§ **PROBLEM TO SOLVE**: Output only the lines below from the one containing "displacement 0.102 Å |" to the one containing "separation 2.542 Å |", exactly as written, both ends kept.

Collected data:

════════════════

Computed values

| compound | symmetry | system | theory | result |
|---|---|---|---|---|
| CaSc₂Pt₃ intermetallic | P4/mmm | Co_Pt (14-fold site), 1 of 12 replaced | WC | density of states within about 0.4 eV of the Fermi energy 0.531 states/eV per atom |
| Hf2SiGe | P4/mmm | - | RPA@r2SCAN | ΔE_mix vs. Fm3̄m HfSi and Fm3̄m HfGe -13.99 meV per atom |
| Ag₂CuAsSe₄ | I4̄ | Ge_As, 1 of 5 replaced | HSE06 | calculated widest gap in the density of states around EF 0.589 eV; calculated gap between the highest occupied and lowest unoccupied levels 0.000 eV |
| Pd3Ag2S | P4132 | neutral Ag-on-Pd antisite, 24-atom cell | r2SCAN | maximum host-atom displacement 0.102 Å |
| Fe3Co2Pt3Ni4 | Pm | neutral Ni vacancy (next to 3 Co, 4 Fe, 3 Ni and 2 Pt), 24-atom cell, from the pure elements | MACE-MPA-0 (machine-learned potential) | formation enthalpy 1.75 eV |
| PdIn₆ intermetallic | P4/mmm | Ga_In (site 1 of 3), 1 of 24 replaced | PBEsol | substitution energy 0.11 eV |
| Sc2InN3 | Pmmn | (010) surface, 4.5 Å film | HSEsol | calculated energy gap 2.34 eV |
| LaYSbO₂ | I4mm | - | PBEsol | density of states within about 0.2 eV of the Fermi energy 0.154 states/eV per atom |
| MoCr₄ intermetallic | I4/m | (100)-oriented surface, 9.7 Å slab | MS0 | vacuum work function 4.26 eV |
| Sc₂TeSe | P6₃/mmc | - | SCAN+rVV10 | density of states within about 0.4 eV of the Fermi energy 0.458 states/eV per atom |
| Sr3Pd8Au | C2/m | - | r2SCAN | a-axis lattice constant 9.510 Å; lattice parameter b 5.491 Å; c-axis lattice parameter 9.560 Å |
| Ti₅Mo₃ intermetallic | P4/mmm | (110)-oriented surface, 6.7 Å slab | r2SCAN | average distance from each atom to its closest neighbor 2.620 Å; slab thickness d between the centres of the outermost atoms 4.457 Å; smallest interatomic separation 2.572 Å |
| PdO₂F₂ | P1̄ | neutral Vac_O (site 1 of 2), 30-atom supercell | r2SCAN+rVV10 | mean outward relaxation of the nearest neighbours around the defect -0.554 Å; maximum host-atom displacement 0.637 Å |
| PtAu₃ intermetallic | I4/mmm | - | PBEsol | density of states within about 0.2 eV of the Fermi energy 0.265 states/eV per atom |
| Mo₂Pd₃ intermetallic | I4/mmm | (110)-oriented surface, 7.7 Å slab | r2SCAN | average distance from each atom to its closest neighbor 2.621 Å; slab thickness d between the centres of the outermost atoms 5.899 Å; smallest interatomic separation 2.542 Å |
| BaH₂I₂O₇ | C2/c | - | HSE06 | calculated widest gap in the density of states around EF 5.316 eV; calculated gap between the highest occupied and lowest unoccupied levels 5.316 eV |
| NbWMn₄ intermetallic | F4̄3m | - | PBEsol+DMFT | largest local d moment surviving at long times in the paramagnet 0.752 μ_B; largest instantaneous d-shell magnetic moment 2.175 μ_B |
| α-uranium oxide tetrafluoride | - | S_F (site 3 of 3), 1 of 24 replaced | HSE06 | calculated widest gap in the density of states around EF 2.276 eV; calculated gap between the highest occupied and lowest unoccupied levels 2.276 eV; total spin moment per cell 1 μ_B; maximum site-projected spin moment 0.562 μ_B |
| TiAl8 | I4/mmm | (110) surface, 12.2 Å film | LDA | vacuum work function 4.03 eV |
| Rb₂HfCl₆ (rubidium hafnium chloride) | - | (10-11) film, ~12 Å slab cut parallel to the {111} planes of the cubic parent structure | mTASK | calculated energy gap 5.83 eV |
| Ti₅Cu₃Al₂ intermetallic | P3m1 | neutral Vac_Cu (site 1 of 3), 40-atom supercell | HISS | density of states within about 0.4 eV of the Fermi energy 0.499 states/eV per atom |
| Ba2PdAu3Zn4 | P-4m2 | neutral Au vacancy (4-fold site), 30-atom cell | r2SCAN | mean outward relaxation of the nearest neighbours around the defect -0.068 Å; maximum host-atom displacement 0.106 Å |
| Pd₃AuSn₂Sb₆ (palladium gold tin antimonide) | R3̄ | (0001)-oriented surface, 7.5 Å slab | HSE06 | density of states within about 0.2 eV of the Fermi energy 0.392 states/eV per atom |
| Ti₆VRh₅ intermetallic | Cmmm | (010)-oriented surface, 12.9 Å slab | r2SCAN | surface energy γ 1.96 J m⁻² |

════════════════

§ **EXERCISE RESULT**:
| Pd3Ag2S | P4132 | neutral Ag-on-Pd antisite, 24-atom cell | r2SCAN | maximum host-atom displacement 0.102 Å |
| Fe3Co2Pt3Ni4 | Pm | neutral Ni vacancy (next to 3 Co, 4 Fe, 3 Ni and 2 Pt), 24-atom cell, from the pure elements | MACE-MPA-0 (machine-learned potential) | formation enthalpy 1.75 eV |
| PdIn₆ intermetallic | P4/mmm | Ga_In (site 1 of 3), 1 of 24 replaced | PBEsol | substitution energy 0.11 eV |
| Sc2InN3 | Pmmn | (010) surface, 4.5 Å film | HSEsol | calculated energy gap 2.34 eV |
| LaYSbO₂ | I4mm | - | PBEsol | density of states within about 0.2 eV of the Fermi energy 0.154 states/eV per atom |
| MoCr₄ intermetallic | I4/m | (100)-oriented surface, 9.7 Å slab | MS0 | vacuum work function 4.26 eV |
| Sc₂TeSe | P6₃/mmc | - | SCAN+rVV10 | density of states within about 0.4 eV of the Fermi energy 0.458 states/eV per atom |
| Sr3Pd8Au | C2/m | - | r2SCAN | a-axis lattice constant 9.510 Å; lattice parameter b 5.491 Å; c-axis lattice parameter 9.560 Å |
| Ti₅Mo₃ intermetallic | P4/mmm | (110)-oriented surface, 6.7 Å slab | r2SCAN | average distance from each atom to its closest neighbor 2.620 Å; slab thickness d between the centres of the outermost atoms 4.457 Å; smallest interatomic separation 2.572 Å |
| PdO₂F₂ | P1̄ | neutral Vac_O (site 1 of 2), 30-atom supercell | r2SCAN+rVV10 | mean outward relaxation of the nearest neighbours around the defect -0.554 Å; maximum host-atom displacement 0.637 Å |
| PtAu₃ intermetallic | I4/mmm | - | PBEsol | density of states within about 0.2 eV of the Fermi energy 0.265 states/eV per atom |
| Mo₂Pd₃ intermetallic | I4/mmm | (110)-oriented surface, 7.7 Å slab | r2SCAN | average distance from each atom to its closest neighbor 2.621 Å; slab thickness d between the centres of the outermost atoms 5.899 Å; smallest interatomic separation 2.542 Å |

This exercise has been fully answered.